ACTIVITY:
Only one stretch of the records below should be repeated. It starts with the line containing "BiScO4 in P2/c" and goes on through the line containing "CdSc2Se4 in Fd-3m", exactly as written.

[Start of section]

Ba2YBiO6 in R-3 by r²SCAN -> net moment 0.0 μB per atom
LiBa2ScSi2 in P-4m2 by r2SCAN+rVV10 -> volume 28 Å³ per atom
Pt5Au in P4/mmm, (101) slab by PET-MAD (on structures that it relaxed, not DFT) -> barrier to splitting gaseous H2O by a learned potential, which relaxed the structures 0.20 eV, barrier to splitting adsorbed H2O by a learned potential, which relaxed the structures 0.81 eV
Li2ZrN2 in P-3m1 by r²SCAN -> density 4.37 g/cm³, cohesive energy 5.00 eV/atom
LAU-framework SiO2 at a temperature of 385 K and a pressure of 3 bar by PBE-D3(BJ) -> energy above the quartz form 11.5 kJ/mol per T
Li2HfBr6 in R-3 by r2SCAN+rVV10 -> energy of formation -1.7 eV per atom
wolframite-type ScNbO4 in P2/c by a learned potential, on slabs that it relaxed and DFT didn't -> mean surface energy of the equilibrium shape, from slabs that a learned potential relaxed and DFT didn't 1.35 J/m², share of the equilibrium shape on its main form of face, from slabs that a learned potential relaxed and DFT didn't 31 %, flatness of the equilibrium shape, from slabs that a learned potential relaxed and DFT didn't 1.15, elongation of the equilibrium shape, from slabs that a learned potential relaxed and DFT didn't 1.2, sphericity of the equilibrium shape, from slabs that a learned potential relaxed and DFT didn't 0.92
ZnCN2 in I-42d by r²SCAN -> density 3.35 g/cm³, energy above competing phases -131 meV/atom, cohesive energy 4.81 eV/atom
K2NaAlO3 in C2/m by r2SCAN+U, at the ground state's structure -> estimated depth of Eu²⁺'s 5d level below the conduction band 0.15 eV
K2Be3S4 in P-4m2 by r²SCAN -> net moment 0.0 μB per atom
Ni2B in I4/mcm, (112) slab, no spin by r2SCAN+rVV10 -> work function 5.0 eV
La2In in P6_3/mmc by r²SCAN -> volume 33 Å³ per atom
portlandite (Ca(OH)2) by r2SCAN+U, scaled to measurement -> energy of Mn²⁺'s emission from r2SCAN+U 1.61 eV
RhB in P-6m2, H at an interstitial site (H_i) by r²SCAN -> binding energy of one added H atom -1.21 eV, volume that one added H atom takes up 3.3 Å³, change of the cell's net moment with one H atom added 0.00 μB
Th2Os2Pb in Cmmm by r²SCAN -> energy above competing phases 56 meV/atom, states at Fermi level 0.87 per eV per atom
Ba2MnNbO6 in I4/mmm by r²SCAN -> computed least direct gap 1.10 eV
Ba2ErCu3 in P3m1 by PBEsol (remark: 4f levels left out) -> computed band gap 0.0 eV
Ba2LaN2 in R-3m by rev-vdW-DF2 -> barrier to sliding 0.08 meV/Å², barrier to sliding, at the harder gap if there are two 0.08 meV/Å²
reidite (ZrSiO4) in I4_1/a by r²SCAN -> net moment 0.0 μB per atom
K2VO2(PO4) in P2_1/c by r²SCAN -> energy of formation -2.5 eV per atom
RbPt2Ge2 in I4/mmm by r²SCAN -> volume 24 Å³ per atom
rock-salt ThC by r²SCAN -> energy of formation -0.4 eV per atom [lab value: formation enthalpy = -29.6 kcal/mol (298.15 K, combustion calorimetry)]
TlBiCl6 in C2/m by vdW-DF3-opt2 -> energy of formation -0.9 eV per atom
BiScO4 in P2/c by r2SCAN+rVV10 -> density 7.04 g/cm³, energy above competing phases 18 meV/atom, cohesive energy 5.23 eV/atom
CdSc2Se4 in Fd-3m by r2SCAN+rVV10 -> density 4.86 g/cm³, energy above competing phases -3 meV/atom, cohesive energy 4.56 eV/atom
Si: the Si(001) surface with 2 As, 1 P and 1 H added, structure e6d1b4 by PBEsol -> energy from the start 0.53 eV
CaPaRu2 in Fm-3m, (110) slab by r²SCAN -> work function 3.2 eV
LaCo2Ga8 in Pbam by r²SCAN -> density 7.60 g/cm³, energy above competing phases 14 meV/atom, cohesive energy 3.64 eV/atom, states at Fermi level 0.28 per eV per atom
LaYRu3Ir in P-3m1 by PBE -> volume 19 Å³ per atom
ZrIrPt in Pnma by r²SCAN -> net moment 0.0 μB per atom
BaYCuTe3 in Cmcm by an optimally tuned hybrid with spin-orbit coupling -> computed band gap 1.3 eV
Ag2WS4 in I-42m by HSE06 -> computed least direct gap 2.49 eV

PET-MAD-S 1.6 (machine-learned potential) predicts that SnRbS2F (P21/m, monoclinic) has a lowest optical phonon at the zone centre (negative if imaginary) of 28.72 cm⁻¹.
HISS predicts that InZrSc2 (P4/mmm, tetragonal) has a lowest optical phonon at the zone centre (negative if imaginary) of 115.4 cm⁻¹.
Crystal, Symmetry, Theory, Splitting of the top two valence bands [eV]
(Cl2)(AsF6), C2/m, r2SCAN+rVV10, 0.33
RbSO4F, P-1, DFT-r2SCAN, 0.01
AsSBr, P21/c, r2SCAN+rVV10, 0.15
Ba3CrN4, Pnma, DFT-r2SCAN, 0.00
SrTeS2, C2/c, r2SCAN+rVV10, 0.00
Tl2TeBr2Cl4, I4/m, r2SCAN+rVV10, 0.94
K5LiBr6, C2/m, r2SCAN+rVV10, 0.00
K2CuBr5, I4mm, r2SCAN+rVV10, 0.03
AcCuSbH, P3m1, DFT-r2SCAN, 0.00
Rb3Sm2YTe6, C2/m, r2SCAN+rVV10, 0.00
RbBi(SeO4)2, P-3, DFT-r2SCAN, 0.49
Tl2HfW3O12, R-3m, DFT-r2SCAN, 0.00
Cs3Bi3SnS8, R-3m, r2SCAN+rVV10, 0.00
LiB2AsO6, R-3, DFT-r2SCAN, 0.00
Cs3IrH6, Fm-3m, DFT-r2SCAN, 0.00
Na3LiCe2S6, C2/m, DFT-r2SCAN, 0.00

Formula	Case	Method	Remark	Result
a-HfO2 with OH coverage of 6.7 nm⁻²	surface O atom (bonded to H and Hf, and to Al of the adsorbate; donating an H bond to O; 1.1 Å below the adsorbate-free surface's top heavy atom) beside intact adsorbed AlMe2Cl, surface coverage 0.84 nm⁻²	r2SCAN ΔSCF on r2SCAN+rVV10 geometries	its lab check passed, but had no case like this; one small patch, and a learned potential made the glass	core-level O 1s binding energy (from the vacuum level of the adsorbate-free surface, calibrated to one measured line) 536.17 eV; core-level O 1s binding-energy shift (relative to the substrate's own line) 1.82 eV; initial-state part of the O 1s shift (relative to the substrate's own line) 0.72 eV; final-state (screening) part of the O 1s shift (relative to the substrate's own line) 1.10 eV
low-cristobalite SiO2 (101) facet terminated by single silanols at 4.9/nm²	surface O atom (bonded to H, and to Ge of the adsorbate; accepting an H bond from O, donating an H bond to O; 1.4 Å above the adsorbate-free surface's top heavy atom) beside reacted GeF4 (split into F3GeHO (with OH from the slab, with no bond to the surface) and F (on Si)), surface coverage 0.61 nm⁻²	r2SCAN ΔSCF on r2SCAN+rVV10 geometries	its lab check passed, but had no case like this; other products may be lower	core-level O 1s binding energy (from the vacuum level of the adsorbate-free surface, calibrated to one measured line) 538.75 eV; core-level O 1s binding-energy shift (relative to the substrate's own line) 0.78 eV; initial-state part of the O 1s shift (relative to the substrate's own line) 0.55 eV; final-state (screening) part of the O 1s shift (relative to the substrate's own line) 0.23 eV
amorphous InGaZnO4 with 6.9 OH per nm²	surface O atom (bonded to H and 2 Zn, and to Al of the adsorbate; donating an H bond to O; 1.3 Å below the adsorbate-free surface's top heavy atom) beside reacted AlEt3 (split into C4H10Al (on O) and C2H5 (on Ga)), coverage 0.86 per nm²	r2SCAN ΔSCF on r2SCAN+rVV10 geometries	its lab check passed, but had no case like this; one small patch, and a learned potential made the glass; the surface is metastable, as it has a lower form; other products may be lower	core-level O 1s binding energy (from the vacuum level of the adsorbate-free surface, calibrated to one measured line) 536.74 eV; core-level O 1s binding-energy shift (relative to the substrate's own line) 2.20 eV; initial-state part of the O 1s shift (relative to the substrate's own line) 1.11 eV; final-state (screening) part of the O 1s shift (relative to the substrate's own line) 1.09 eV
hydroxylated bixbyite Y2O3(111) surface with 3.1 bridging OH groups per nm²	surface O atom (bonded to H and 3 Y; level with the surface's top heavy atom; one of 3 alike)	PBEsol ΔSCF on r2SCAN+rVV10 geometries	its lab check passed, but had no case like this	core-level O 1s binding energy (from the vacuum level, calibrated to one measured line) 535.34 eV; core-level O 1s binding-energy shift (relative to the substrate's own line) 2.20 eV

PBEsol run on vacancy-ordered double perovskite cesium hexachlorotellurate(IV), biaxially strained by +2% in the (001) plane finished: crystal density = 3.477 g/cm3, average nearest-neighbour interatomic distance = 2.800 angstrom, shortest Cl–X distance (X in the first shell) = 2.540 angstrom, distance from Cl to its farthest first-shell neighbor = 2.549 angstrom, strain along the (001) plane normal = -1.740 % [experiment: unstrained Cs2TeCl6 (cubic, Fm-3m): density 3.51 g/cm³]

| Compound | Space group | Method | Remark | Energy of mixing from PdPt3Ge2 and NiPt3Ge2 in the Pmc21 structure [meV/atom] |
|---|---|---|---|---|
| NiPdPt<sub>6</sub>Ge<sub>4</sub> (nickel palladium platinum germanide) | Pm | DFT-LDA | doubtful: it includes the strain energy of another functional's geometry | 4.580 |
Computed values

- La2YPt2AgIn3 (Amm2): r²SCAN states at the Fermi level per eV per atom of its element (La 5d) 0.60, states at the Fermi level per eV per atom of its element (La 4f) 0.075, states at the Fermi level per eV per atom of its element (Y 4d) 0.53, states at the Fermi level per eV per atom of its element (Pt 5d) 0.15, states at the Fermi level per eV per atom of its element (Ag 4d) 0.045, states at the Fermi level per eV per atom of its element (In 5s) 0.030
- hexagonal Hf4AuC2Sb (P-6m2, no. 187): r²SCAN electrons per atom (filled shells, Sb 5s) 1.5, band centre from the Fermi level (filled shells, Sb 5s) -10.32 eV, electrons per atom (filled shells, Sb 5p) 3.4, band centre from the Fermi level (filled shells, Sb 5p) -4.02 eV
- NaTl3VCl6 (R-3m): r2SCAN+U+rVV10 field gradient Vzz (Na) -0.45 ×10²¹ V/m², field gradient's asymmetry (Na) 0.00, quadrupole coupling size (Na) 1.12 MHz, highest NQR line (Na) 0.562 MHz, field gradient Vzz (Tl) -12.0 ×10²¹ V/m², field gradient's asymmetry (Tl) 0.42
- orthorhombic HfGa2Al8 (Immm, no. 71): r²SCAN field gradient Vzz (Hf) 7.10 ×10²¹ V/m², field gradient's asymmetry (Hf) 0.63, quadrupole coupling size (Hf) 579 MHz, highest NQR line (Hf) 119 MHz, field gradient Vzz (Ga) -7.82 ×10²¹ V/m², field gradient's asymmetry (Ga) 0.21
- tetragonal Mg2IrGe2 (P4/mbm, no. 127): r²SCAN mean Bader basin volume (Mg) 6.0 Å³, mean Bader basin volume (Ir) 27.5 Å³, mean Bader basin volume (Ge) 22.9 Å³
- rhombohedral La4Ir2Ag (R-3m, no. 166), 193Ir Mössbauer effect: r2SCAN+rVV10 isomer shift against Ir metal (Ir) 3.77 mm/s
- hexagonal Ti6CuAl (P-6m2, no. 187): r²SCAN mean Bader charge (Ti) 0.52 e, mean Bader charge (Cu) -1.67 e, mean Bader charge (Al) -1.45 e
- tetragonal Y5PtAg4 (P4/mmm, no. 123): r²SCAN unscreened plasma energy of free electrons 4.92 eV, least unscreened plasma energy over polarisations 4.61 eV, lowest plasmon 11.53 eV, plasmonic quality −ε1/ε2 at 633 nm 0.66, sunlight absorbed by an opaque piece 38 %, daylight through a 10 nm film 53 %
- delafossite CoPdO2 (R-3m): r2SCAN+U states at the Fermi level per eV per atom of its element (Co 3d) 0.023, states at the Fermi level per eV per atom of its element (Pd 4d) 0.31, states at the Fermi level per eV per atom of its element (O 2p) 0.030
- tetragonal CuAt (I4/m, no. 87): HSE06 calculated least direct gap 1.21 eV, calculated band gap with spin-orbit coupling 0.73 eV, calculated least direct gap with spin-orbit coupling 0.73 eV
- orthorhombic Ta6Mo5Mn (Immm, no. 71): r²SCAN electrons per atom (filled shells, Ta 5d) 3.9, band centre from the Fermi level (filled shells, Ta 5d) -2.19 eV, electrons per atom (filled shells, Mo 4d) 5.4, band centre from the Fermi level (filled shells, Mo 4d) -2.09 eV, electrons per atom (filled shells, Mn 3d) 5.6, band centre from the Fermi level (filled shells, Mn 3d) -2.49 eV
- Na2Ni(AsO4)(CO3) (P21/m): r2SCAN+U net magnetic moment 0.08 μB/atom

[End of section]

ANSWER TO THIS TASK:
BiScO4 in P2/c by r2SCAN+rVV10 -> density 7.04 g/cm³, energy above competing phases 18 meV/atom, cohesive energy 5.23 eV/atom
CdSc2Se4 in Fd-3m by r2SCAN+rVV10 -> density 4.86 g/cm³, energy above competing phases -3 meV/atom, cohesive energy 4.56 eV/atom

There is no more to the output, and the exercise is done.